## ASSIGNMENT
Among the entries below, how many lines include the string "effective"? Answer with only the number.

START MATERIALS PROVIDED

# Approximate values from a learned model for real and hypothetical materials (not calculations)

ML-r2SCAN+rVV10 with HSE06 band edges gives the SrHCl(001) (P4/nmm)/SrSb$_{2}$O$_{6}$(10$\bar{1}$1) (P$\bar{3}$1m) heterojunction an E$_{v}$(SrHCl) - E$_{v}$(SrSb$_{2}$O$_{6}$) of 1.9 eV.

ML-r2SCAN+rVV10 predicts that bilayer Nb$_{3}$TeCl$_{7}$ (remark: this method failed a lab check) has a separation work of 0.24 J/m^2.

ML-DFT (r2SCAN) gives a-SiO$_{2}$/a-HfO$_{2}$ (oxide layer: 50% Ce + 50% Lu) (remark: a learned potential made the glass; this method failed a lab check; the HfO2 is largely crystalline) a threshold voltage shift of -0.37 V.

ML-DFT (r2SCAN) gives the F9 Nb3 Sr1 (110) surface in P$\bar{1}$, triclinic an ionization energy of 4.4 eV.

an ML model of a dielectric-dependent hybrid + spin-orbit coupling predicts that KTa0.75Nb0.25O3/PbTiO3 on AgNbO3(001) (remark: this method failed a lab check) has an E$_{v}$(KTa$_{0.75}$Nb$_{0.25}$O$_{3}$) - E$_{v}$(PbTiO$_{3}$) of -1.2 eV.

ML-DFT (r2SCAN) gives amorphous Ge23Sb8Se69 (remark: a learned potential made the glass) a static relative permittivity of 10.

ML-DFT (r2SCAN) predicts that manganese(II) tellurite (MnTeO$_{3}$) in Pm$\bar{3}$m, cubic has a shear modulus of 52 GPa.

ML-hybrid DFT (HSE06) predicts that praseodymium at the strontium position in distrontium silicide (Sr$_{2}$Si) in Pnma, orthorhombic (remark: further charges may be stable; 4f levels left out) has a (+/0) thermodynamic transition level above the valence band edge of 0.8 eV.

ML-DFT (r2SCAN) gives CrSi on top of ZrO$_{2}$ (remark: a learned potential made the glass; this method failed a lab check) an effective work function (EWF) of 4.1 eV.

ML-r2SCAN+rVV10 predicts that amorphous Pt79Ca21 oxide (remark: a learned potential made the glass) has a gravimetric density of 7.1 g/cm³.

an ML model of the study of a defect (r2SCAN, against HSE06's band edges) predicts that cerium at the calcium position in Ba1 Ca1 Se8 Si4 Sr8 in P2$_{1}$/m, monoclinic (remark: further charges may be stable) has a defect formation energy at mid-gap under the most favorable growth conditions of -0.1 eV.

ML-r2SCAN+rVV10 gives amorphous Mo54Si30Ti16 oxide (remark: a learned potential made the glass) an E$_{form}$ of -2.6 eV/atom.

ML-DFT (r2SCAN) predicts that cadmium gallium oxide (CdGa$_{2}$O$_{4}$) in I$\bar{4}$2d, tetragonal has a shear modulus of 34 GPa.

ML-r2SCAN with HSE06 band edges gives tungsten at the zirconium position in O8 Si1 Zr3 in I$\bar{4}$2m, tetragonal (remark: further charges may be stable) a (+/0) thermodynamic transition level above the valence band edge of 3.7 eV.

ML-r2SCAN+rVV10 predicts that Hg2 Rb2 S1 Te2 in C2/m, monoclinic has an electron effective mass of 0.24 m0.

ML-DFT (r2SCAN) predicts that MnAl2 in Cmcm has a bare plasma frequency ω$_{pl}$ of 3.1 eV.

END MATERIALS PROVIDED

## TASK ANSWER
2